Exercise details: Repeat precisely the span of lines below that opens with the line containing "ML-HSE run on LaMg3Sb3" and closes with the line containing "ML-HSE run on beta-ThCl4, point", both included.

Segment Start: Input material

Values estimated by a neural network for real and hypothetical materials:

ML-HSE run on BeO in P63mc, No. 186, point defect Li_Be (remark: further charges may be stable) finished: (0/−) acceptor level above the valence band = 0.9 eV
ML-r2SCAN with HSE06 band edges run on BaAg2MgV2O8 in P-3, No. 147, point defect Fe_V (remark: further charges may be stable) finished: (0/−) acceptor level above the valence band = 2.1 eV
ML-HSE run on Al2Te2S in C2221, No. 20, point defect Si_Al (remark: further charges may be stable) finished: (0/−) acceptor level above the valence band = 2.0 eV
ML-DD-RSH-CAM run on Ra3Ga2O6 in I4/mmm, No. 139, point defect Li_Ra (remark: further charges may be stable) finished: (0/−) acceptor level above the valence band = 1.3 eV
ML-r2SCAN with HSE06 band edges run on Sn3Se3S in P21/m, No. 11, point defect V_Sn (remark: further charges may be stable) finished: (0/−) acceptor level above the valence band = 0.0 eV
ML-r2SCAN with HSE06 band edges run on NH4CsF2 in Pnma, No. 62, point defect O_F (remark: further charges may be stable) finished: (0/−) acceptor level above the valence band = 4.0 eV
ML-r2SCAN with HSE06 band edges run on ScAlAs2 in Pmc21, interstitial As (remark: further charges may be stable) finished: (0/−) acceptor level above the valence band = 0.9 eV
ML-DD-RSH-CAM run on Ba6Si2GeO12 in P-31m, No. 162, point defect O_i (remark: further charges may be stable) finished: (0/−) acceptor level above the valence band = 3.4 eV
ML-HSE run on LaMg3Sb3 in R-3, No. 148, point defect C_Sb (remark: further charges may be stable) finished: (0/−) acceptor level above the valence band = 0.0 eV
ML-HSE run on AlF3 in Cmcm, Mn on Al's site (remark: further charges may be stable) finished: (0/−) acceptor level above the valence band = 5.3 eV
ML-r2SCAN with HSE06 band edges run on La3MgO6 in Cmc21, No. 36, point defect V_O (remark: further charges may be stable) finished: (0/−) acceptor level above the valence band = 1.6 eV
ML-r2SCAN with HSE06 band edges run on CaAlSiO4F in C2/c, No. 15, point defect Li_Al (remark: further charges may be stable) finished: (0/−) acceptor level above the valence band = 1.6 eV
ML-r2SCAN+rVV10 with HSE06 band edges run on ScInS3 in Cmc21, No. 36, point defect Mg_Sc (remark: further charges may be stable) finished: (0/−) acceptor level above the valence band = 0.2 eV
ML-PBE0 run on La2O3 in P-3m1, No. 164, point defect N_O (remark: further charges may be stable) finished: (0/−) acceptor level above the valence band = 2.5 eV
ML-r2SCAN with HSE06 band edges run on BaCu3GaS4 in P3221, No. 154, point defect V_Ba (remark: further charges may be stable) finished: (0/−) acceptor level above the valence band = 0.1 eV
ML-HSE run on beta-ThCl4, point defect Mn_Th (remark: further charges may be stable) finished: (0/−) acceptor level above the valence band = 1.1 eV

Segment End: Input material
Segment Start: Input material

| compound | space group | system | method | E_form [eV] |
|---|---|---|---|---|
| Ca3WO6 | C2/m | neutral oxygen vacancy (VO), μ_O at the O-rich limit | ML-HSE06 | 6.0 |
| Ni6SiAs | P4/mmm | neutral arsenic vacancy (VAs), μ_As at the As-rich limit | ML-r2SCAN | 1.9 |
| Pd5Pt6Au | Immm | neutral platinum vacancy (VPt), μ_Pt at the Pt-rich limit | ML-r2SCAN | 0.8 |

Segment End: Input material
Segment Start: Input material

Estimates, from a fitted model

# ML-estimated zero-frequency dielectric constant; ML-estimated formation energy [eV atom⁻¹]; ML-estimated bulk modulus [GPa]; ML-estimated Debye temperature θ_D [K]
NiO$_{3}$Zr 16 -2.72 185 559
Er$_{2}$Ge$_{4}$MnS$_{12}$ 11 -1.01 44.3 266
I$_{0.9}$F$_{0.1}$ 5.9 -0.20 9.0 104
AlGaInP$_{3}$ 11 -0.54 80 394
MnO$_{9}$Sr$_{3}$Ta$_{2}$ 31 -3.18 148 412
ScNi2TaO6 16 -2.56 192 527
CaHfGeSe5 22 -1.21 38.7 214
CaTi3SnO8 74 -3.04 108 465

Segment End: Input material

Task answer:
ML-HSE run on LaMg3Sb3 in R-3, No. 148, point defect C_Sb (remark: further charges may be stable) finished: (0/−) acceptor level above the valence band = 0.0 eV
ML-HSE run on AlF3 in Cmcm, Mn on Al's site (remark: further charges may be stable) finished: (0/−) acceptor level above the valence band = 5.3 eV
ML-r2SCAN with HSE06 band edges run on La3MgO6 in Cmc21, No. 36, point defect V_O (remark: further charges may be stable) finished: (0/−) acceptor level above the valence band = 1.6 eV
ML-r2SCAN with HSE06 band edges run on CaAlSiO4F in C2/c, No. 15, point defect Li_Al (remark: further charges may be stable) finished: (0/−) acceptor level above the valence band = 1.6 eV
ML-r2SCAN+rVV10 with HSE06 band edges run on ScInS3 in Cmc21, No. 36, point defect Mg_Sc (remark: further charges may be stable) finished: (0/−) acceptor level above the valence band = 0.2 eV
ML-PBE0 run on La2O3 in P-3m1, No. 164, point defect N_O (remark: further charges may be stable) finished: (0/−) acceptor level above the valence band = 2.5 eV
ML-r2SCAN with HSE06 band edges run on BaCu3GaS4 in P3221, No. 154, point defect V_Ba (remark: further charges may be stable) finished: (0/−) acceptor level above the valence band = 0.1 eV
ML-HSE run on beta-ThCl4, point defect Mn_Th (remark: further charges may be stable) finished: (0/−) acceptor level above the valence band = 1.1 eV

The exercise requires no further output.